**Goal of the exercise**.
Go through the data and tally the lines that hold the string "first". Reply with the total alone.
========================
Relaxed surfaces of CuReN2 (P63/mmc)

Miller indices refer to the conventional cell with roughly a = 2.8 Å, c = 12.4 Å. A slab's termination, or an adsorbate's site, needn't be the most stable one. Unless it was free, the lattice is the bulk crystal's, which may come from another functional.

A (10-12) slab (10 Cu, 20 N and 10 Re atoms), relaxed in r2SCAN:
40
Lattice="2.8216 0 0 0 13.3227 0 0 0 24.9814" pbc="T T F"
N 1.411 3.259 7.286
N 0 9.77 7.348
Re 0 1.992 7.743
Cu 1.411 5.067 7.806
Cu 0 11.565 7.851
N 1.411 6.865 8.426
Re 0 8.391 8.417
N 0 0.048 8.499
N 0 2.276 9.636
N 1.411 8.991 9.71
Re 1.411 0.795 9.826
Cu 0 3.989 10.277
Cu 1.411 10.677 10.364
Re 1.411 7.154 10.595
N 0 5.715 10.866
N 1.411 12.406 10.906
N 1.411 1.35 11.811
N 0 7.98 11.822
Re 0 13.242 12.122
Cu 1.411 3.076 12.491
Cu 0 9.737 12.491
Re 0 6.232 12.86
N 1.411 4.801 13.171
N 0 11.494 13.16
N 0 0.436 14.115
N 1.411 7.068 14.075
Re 1.411 12.32 14.387
Cu 1.411 8.797 14.618
Cu 0 2.162 14.704
Re 1.411 5.357 15.156
N 0 3.876 15.346
N 1.411 10.484 15.271
N 0 6.103 16.483
Re 0 11.083 16.565
N 1.411 12.609 16.555
Cu 0 7.91 17.13
Cu 1.411 1.084 17.175
Re 0 4.16 17.239
N 0 9.704 17.633
N 1.411 2.893 17.695

A (10-11) slab (10 Cu, 20 N and 10 Re atoms), relaxed in r2SCAN with the first 16 atoms held:
40
Lattice="2.8216 0 0 1.4108 12.6325 0 0 0 26.0301" pbc="T T F"
N 2.822 3.305 10.856
Re 1.411 8.332 11.017
Cu 2.822 5.135 11.217
Re 1.411 1.937 11.417
N 2.822 6.965 11.578
N 2.822 9.384 12.055
Cu 2.822 11.214 12.416
N 1.411 0.412 12.776
N 1.411 2.832 13.254
Re 2.822 7.859 13.415
Cu 1.411 4.662 13.614
Re 2.822 1.464 13.814
N 1.411 6.492 13.975
N 1.411 8.912 14.452
Cu 1.411 10.742 14.813
N 1.411 12.572 15.174
N 2.822 10.289 7.361
Cu 2.822 12.162 7.639
N 1.411 1.366 8.032
N 1.411 3.824 8.517
Re 2.822 9.109 8.649
Cu 1.411 5.671 8.809
Re 2.822 2.455 8.974
N 1.411 7.602 8.968
N 1.411 9.963 9.795
Cu 1.411 11.764 10.102
N 2.822 0.937 10.368
N 2.822 2.334 15.664
Re 1.411 7.389 15.807
Cu 2.822 4.155 15.943
Re 1.411 0.974 16.215
N 2.822 5.965 16.281
N 2.822 8.359 16.961
Cu 2.822 10.22 17.194
N 2.822 12.043 17.598
N 1.411 1.848 18.122
Re 2.822 6.637 18.08
Cu 1.411 3.679 18.515
Re 2.822 0.474 18.573
N 1.411 5.512 18.807

A (10-10) slab (10 Cu, 20 N and 10 Re atoms), relaxed in r2SCAN:
40
Lattice="2.8216 0 0 0 12.3939 0 0 0 26.738" pbc="T T F"
Cu 0 6.387 7.076
N 0 4.511 7.281
N 0 8.235 7.325
Re 1.411 3.438 8.122
Re 0 9.04 8.871
N 1.411 1.866 9.514
N 1.411 10.431 9.496
Cu 1.411 12.34 9.569
N 1.411 4.337 9.805
N 1.411 7.958 9.812
Cu 1.411 6.149 9.924
Re 0 3.024 10.494
Re 1.411 9.287 11.362
N 0 1.807 12.123
N 0 4.275 12.134
Cu 0 12.355 12.125
Cu 0 6.159 12.187
N 0 8.041 12.173
N 0 10.513 12.163
Re 1.411 3.055 12.942
Re 0 9.252 13.796
N 1.411 1.844 14.565
N 1.411 4.316 14.575
Cu 1.411 6.158 14.613
N 1.411 8.004 14.615
N 1.411 10.472 14.604
Cu 1.411 12.356 14.551
Re 0 3.09 15.376
Re 1.411 9.221 16.244
Cu 0 12.346 16.814
N 0 1.761 16.926
N 0 10.534 16.933
N 0 4.235 17.242
Cu 0 6.143 17.169
N 0 8.063 17.224
Re 1.411 2.843 17.867
Re 0 9.635 18.616
N 1.411 2.038 19.413
N 1.411 10.708 19.457
Cu 1.411 0.19 19.662

A (20-23) slab (18 Cu, 36 N and 18 Re atoms), relaxed in r2SCAN with the first 32 atoms held:
72
Lattice="2.8216 0 0 1.4108 25.8491 0 0 0 25.5368" pbc="T T F"
Re 1.411 1.354 10.62
Cu 2.822 4.557 10.718
N 1.411 12.981 10.661
Re 1.411 7.759 10.816
N 2.822 21.981 10.775
N 2.822 6.345 11.247
Cu 2.822 23.77 11.304
N 1.411 15.346 11.361
Re 2.822 13.932 11.792
N 2.822 25.559 11.833
N 2.822 8.71 11.947
Cu 1.411 17.135 11.89
Re 2.822 20.337 11.987
N 1.411 18.923 12.419
N 1.411 2.075 12.532
Cu 2.822 10.499 12.476
Re 2.822 0.661 12.964
N 2.822 12.288 13.004
Cu 1.411 3.864 13.061
N 1.411 21.288 13.118
Re 2.822 7.066 13.159
N 1.411 5.652 13.59
Cu 1.411 23.077 13.647
N 2.822 14.653 13.704
Re 1.411 13.239 14.135
Cu 2.822 16.442 14.233
N 1.411 24.866 14.176
N 1.411 8.017 14.29
Re 1.411 19.644 14.331
Cu 1.411 9.806 14.819
N 2.822 18.23 14.762
N 2.822 1.382 14.876
N 2.822 10.027 7.326
Cu 2.822 11.855 7.789
N 1.411 3.537 7.858
Cu 1.411 5.387 8.236
Re 2.822 2.311 8.42
N 2.822 13.63 8.369
Re 2.822 8.756 8.519
N 1.411 22.546 8.463
N 1.411 7.239 8.685
Cu 1.411 24.402 8.887
N 2.822 16.021 9.07
N 2.822 0.458 9.372
Re 1.411 14.623 9.409
Cu 2.822 17.818 9.539
Re 1.411 21.215 9.606
N 1.411 9.486 9.744
N 2.822 19.702 9.861
Cu 1.411 11.227 10.238
N 2.822 2.796 10.274
N 1.411 11.548 15.247
Cu 2.822 3.171 15.342
Re 2.822 25.817 15.305
Re 1.411 6.407 15.511
N 2.822 20.531 15.562
N 2.822 4.948 15.861
Cu 2.822 22.36 15.97
N 1.411 13.803 16.276
Re 2.822 12.292 16.459
N 2.822 24.141 16.548
Re 2.822 18.73 16.59
N 2.822 7.304 16.747
Cu 1.411 15.659 16.723
Cu 2.822 9.172 17.235
N 1.411 17.511 17.151
N 1.411 0.68 17.28
N 2.822 11.005 17.643
Re 1.411 25.12 17.61
Re 2.822 5.472 17.707
Cu 1.411 2.472 17.846
N 1.411 4.275 18.314

A (10-13) slab (20 Cu, 40 N and 20 Re atoms), relaxed in r2SCAN:
80
Lattice="2.8216 0 0 0 28.7992 0 0 0 25.0361" pbc="T T F"
N 1.411 10.298 7.375
N 0 24.739 7.426
Cu 0 5.514 7.599
N 0 7.335 8.009
N 1.411 21.867 8.009
Cu 1.411 11.935 8.228
N 1.411 2.435 8.324
Re 1.411 8.805 8.263
N 0 16.829 8.331
Re 0 23.206 8.263
Cu 0 26.374 8.257
Re 0 1.161 8.725
Re 1.411 15.536 8.674
Cu 1.411 4.115 9.108
N 1.411 13.545 9.212
Cu 0 18.493 9.151
N 0 27.968 9.263
N 0 9.163 9.652
N 1.411 23.599 9.669
N 0 20.105 10.132
N 1.411 5.686 10.186
Re 0 7.183 10.188
Re 1.411 21.596 10.151
N 0 1.232 10.649
Cu 0 10.683 10.622
Re 0 14.12 10.615
N 1.411 15.612 10.594
Cu 1.411 25.11 10.653
Re 1.411 28.538 10.669
Cu 0 2.824 11.543
N 1.411 7.791 11.533
N 0 12.288 11.461
Cu 1.411 17.228 11.452
N 0 22.191 11.509
N 1.411 26.707 11.506
Re 0 20.292 12.204
Re 1.411 5.9 12.255
N 1.411 18.839 12.318
N 0 4.449 12.377
Cu 1.411 9.424 12.518
Cu 0 23.823 12.518
N 1.411 0.008 12.718
N 0 14.398 12.659
Re 1.411 12.947 12.781
Re 0 27.355 12.832
N 1.411 11.056 13.503
Cu 0 16.023 13.493
N 1.411 20.939 13.53
N 0 25.456 13.528
Cu 1.411 1.619 13.584
N 0 6.559 13.575
N 1.411 3.235 14.442
Re 0 4.727 14.421
Cu 0 8.164 14.414
N 0 17.615 14.387
Re 1.411 19.108 14.367
Cu 1.411 22.536 14.383
Re 0 11.664 14.848
N 1.411 13.161 14.85
Re 1.411 26.051 14.885
N 0 27.541 14.904
N 0 9.684 15.384
N 1.411 24.048 15.367
N 1.411 5.302 15.824
N 0 19.678 15.773
Cu 0 0.354 15.885
Cu 1.411 14.732 15.928
Re 0 17.686 16.311
Re 1.411 3.311 16.362
N 0 2.018 16.705
N 1.411 16.412 16.712
Cu 1.411 6.912 16.808
Re 1.411 10.042 16.773
Cu 0 21.272 16.779
Re 0 24.44 16.773
N 0 11.512 17.027
N 1.411 25.779 17.027
Cu 0 13.333 17.437
N 0 22.908 17.61
N 1.411 8.549 17.662

A (20-21) slab (18 Cu, 36 N and 18 Re atoms), relaxed in r2SCAN with the first 28 atoms held:
72
Lattice="2.8216 0 0 1.4108 24.9079 0 0 0 25.5448" pbc="T T F"
N 1.411 22.572 10.908
Re 2.822 15.098 10.989
Cu 1.411 24.428 11.091
Re 1.411 8.851 11.192
N 2.822 1.377 11.274
N 2.822 3.831 11.516
Cu 2.822 5.688 11.699
N 2.822 7.544 11.882
N 2.822 9.998 12.124
Re 1.411 2.524 12.205
Cu 2.822 11.855 12.307
Re 1.411 21.185 12.408
N 2.822 13.711 12.49
N 2.822 16.165 12.732
Cu 2.822 18.022 12.915
N 2.822 19.878 13.098
N 2.822 22.333 13.34
Re 1.411 14.858 13.421
Cu 2.822 24.189 13.523
Re 2.822 8.611 13.624
N 1.411 1.137 13.705
N 1.411 3.592 13.947
Cu 1.411 5.448 14.13
N 1.411 7.304 14.313
Re 2.822 2.284 14.637
N 1.411 9.759 14.555
Cu 1.411 11.615 14.738
Re 2.822 20.945 14.84
N 2.822 10.38 7.331
Cu 2.822 12.261 7.445
Re 1.411 21.657 7.595
N 2.822 14.114 7.684
N 2.822 16.595 7.893
Cu 2.822 18.429 8.114
N 2.822 20.334 8.192
N 2.822 22.838 8.438
Re 1.411 15.297 8.503
Cu 2.822 24.72 8.743
Re 2.822 9.369 8.755
N 1.411 1.652 8.894
N 1.411 4.122 9.159
N 1.411 7.912 9.225
Cu 1.411 5.982 9.267
Re 2.822 2.802 9.742
N 1.411 10.342 9.803
Cu 1.411 12.158 9.964
Re 2.822 21.423 9.981
N 1.411 13.978 10.068
N 1.411 16.387 10.278
Cu 1.411 18.25 10.442
N 1.411 20.116 10.665
N 1.411 13.466 14.921
N 1.411 15.901 15.178
Cu 1.411 17.74 15.286
N 1.411 19.576 15.449
Re 2.822 14.599 15.858
N 1.411 22.03 15.89
Cu 1.411 23.914 15.946
Re 1.411 8.359 16.085
N 2.822 0.868 16.178
N 2.822 3.355 16.435
Cu 2.822 5.242 16.483
N 2.822 7.062 16.683
N 2.822 9.505 16.931
Re 1.411 2.036 17.03
Cu 2.822 11.326 17.083
Re 1.411 20.424 17.175
N 2.822 13.18 17.39
N 2.822 15.659 17.669
Cu 2.822 17.518 17.891
N 2.822 19.37 18.004
Re 1.411 14.337 18.252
========================
**Output for this exercise**.
3